▸ INSTRUCTIONS TO FOLLOW
Please return the lines below verbatim, beginning at the one that has "O -9.062 -3.73 1.509" and stopping after the one that has "O -5.637 -10.711 5.276", and add no other lines.

Extracted data entries
▬▬▬▬▬▬
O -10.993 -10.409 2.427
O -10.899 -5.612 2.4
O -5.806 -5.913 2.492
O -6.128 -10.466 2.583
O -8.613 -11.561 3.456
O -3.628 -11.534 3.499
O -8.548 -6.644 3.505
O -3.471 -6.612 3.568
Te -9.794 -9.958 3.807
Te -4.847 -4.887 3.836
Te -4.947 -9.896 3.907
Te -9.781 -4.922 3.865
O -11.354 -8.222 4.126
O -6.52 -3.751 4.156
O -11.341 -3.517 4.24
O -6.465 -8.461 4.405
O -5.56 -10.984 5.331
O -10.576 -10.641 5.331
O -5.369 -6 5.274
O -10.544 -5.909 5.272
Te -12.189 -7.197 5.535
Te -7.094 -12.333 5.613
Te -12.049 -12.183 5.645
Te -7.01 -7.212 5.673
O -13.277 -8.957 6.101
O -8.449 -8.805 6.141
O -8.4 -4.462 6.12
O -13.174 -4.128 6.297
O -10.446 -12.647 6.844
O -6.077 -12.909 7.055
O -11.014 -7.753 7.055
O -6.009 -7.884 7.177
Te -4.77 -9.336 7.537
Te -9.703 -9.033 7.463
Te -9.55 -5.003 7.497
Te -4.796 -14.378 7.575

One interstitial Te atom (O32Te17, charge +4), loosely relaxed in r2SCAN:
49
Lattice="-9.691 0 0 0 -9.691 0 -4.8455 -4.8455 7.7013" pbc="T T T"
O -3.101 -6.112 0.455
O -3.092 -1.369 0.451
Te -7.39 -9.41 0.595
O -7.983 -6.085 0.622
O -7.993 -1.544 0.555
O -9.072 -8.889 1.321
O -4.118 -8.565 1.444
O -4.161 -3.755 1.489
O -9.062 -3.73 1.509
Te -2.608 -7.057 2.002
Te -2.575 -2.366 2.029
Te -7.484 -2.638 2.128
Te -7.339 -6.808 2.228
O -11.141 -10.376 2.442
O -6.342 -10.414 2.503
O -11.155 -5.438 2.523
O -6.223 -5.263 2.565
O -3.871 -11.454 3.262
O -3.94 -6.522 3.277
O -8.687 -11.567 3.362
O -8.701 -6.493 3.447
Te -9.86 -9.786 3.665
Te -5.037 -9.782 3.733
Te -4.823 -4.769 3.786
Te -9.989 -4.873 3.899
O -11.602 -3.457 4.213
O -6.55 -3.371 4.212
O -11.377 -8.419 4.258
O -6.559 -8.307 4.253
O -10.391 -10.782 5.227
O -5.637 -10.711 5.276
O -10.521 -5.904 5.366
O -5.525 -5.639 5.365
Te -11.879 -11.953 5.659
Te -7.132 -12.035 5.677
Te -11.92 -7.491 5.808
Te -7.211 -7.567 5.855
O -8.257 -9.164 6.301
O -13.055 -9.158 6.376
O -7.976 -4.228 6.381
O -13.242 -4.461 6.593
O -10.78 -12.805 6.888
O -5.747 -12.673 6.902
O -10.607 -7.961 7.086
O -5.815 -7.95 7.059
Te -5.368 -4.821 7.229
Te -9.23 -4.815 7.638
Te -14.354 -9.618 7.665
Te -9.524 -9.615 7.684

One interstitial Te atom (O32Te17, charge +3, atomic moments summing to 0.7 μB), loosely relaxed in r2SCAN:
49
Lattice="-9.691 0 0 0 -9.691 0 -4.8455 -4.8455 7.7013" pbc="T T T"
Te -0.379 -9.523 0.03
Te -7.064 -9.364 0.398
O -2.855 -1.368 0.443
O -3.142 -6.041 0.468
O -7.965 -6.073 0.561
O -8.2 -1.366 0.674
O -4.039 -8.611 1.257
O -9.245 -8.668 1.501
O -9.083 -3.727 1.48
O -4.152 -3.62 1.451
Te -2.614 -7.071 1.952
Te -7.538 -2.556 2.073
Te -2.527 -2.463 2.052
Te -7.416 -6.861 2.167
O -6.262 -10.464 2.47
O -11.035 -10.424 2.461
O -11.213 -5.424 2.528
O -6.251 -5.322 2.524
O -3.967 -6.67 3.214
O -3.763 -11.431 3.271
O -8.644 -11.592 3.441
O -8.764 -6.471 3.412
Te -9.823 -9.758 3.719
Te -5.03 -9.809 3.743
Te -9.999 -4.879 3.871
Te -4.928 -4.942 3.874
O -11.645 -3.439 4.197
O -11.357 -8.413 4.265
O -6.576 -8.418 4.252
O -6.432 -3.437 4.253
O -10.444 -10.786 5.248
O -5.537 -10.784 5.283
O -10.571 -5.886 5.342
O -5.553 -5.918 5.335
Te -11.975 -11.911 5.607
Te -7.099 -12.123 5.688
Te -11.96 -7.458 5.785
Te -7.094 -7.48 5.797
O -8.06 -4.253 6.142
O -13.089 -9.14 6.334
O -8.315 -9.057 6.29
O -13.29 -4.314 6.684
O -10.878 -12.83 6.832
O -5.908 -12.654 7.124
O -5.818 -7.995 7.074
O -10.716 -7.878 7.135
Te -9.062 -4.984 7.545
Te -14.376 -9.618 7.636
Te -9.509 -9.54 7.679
▬▬▬▬▬▬
▸ EXERCISE ANSWER
O -9.062 -3.73 1.509
Te -2.608 -7.057 2.002
Te -2.575 -2.366 2.029
Te -7.484 -2.638 2.128
Te -7.339 -6.808 2.228
O -11.141 -10.376 2.442
O -6.342 -10.414 2.503
O -11.155 -5.438 2.523
O -6.223 -5.263 2.565
O -3.871 -11.454 3.262
O -3.94 -6.522 3.277
O -8.687 -11.567 3.362
O -8.701 -6.493 3.447
Te -9.86 -9.786 3.665
Te -5.037 -9.782 3.733
Te -4.823 -4.769 3.786
Te -9.989 -4.873 3.899
O -11.602 -3.457 4.213
O -6.55 -3.371 4.212
O -11.377 -8.419 4.258
O -6.559 -8.307 4.253
O -10.391 -10.782 5.227
O -5.637 -10.711 5.276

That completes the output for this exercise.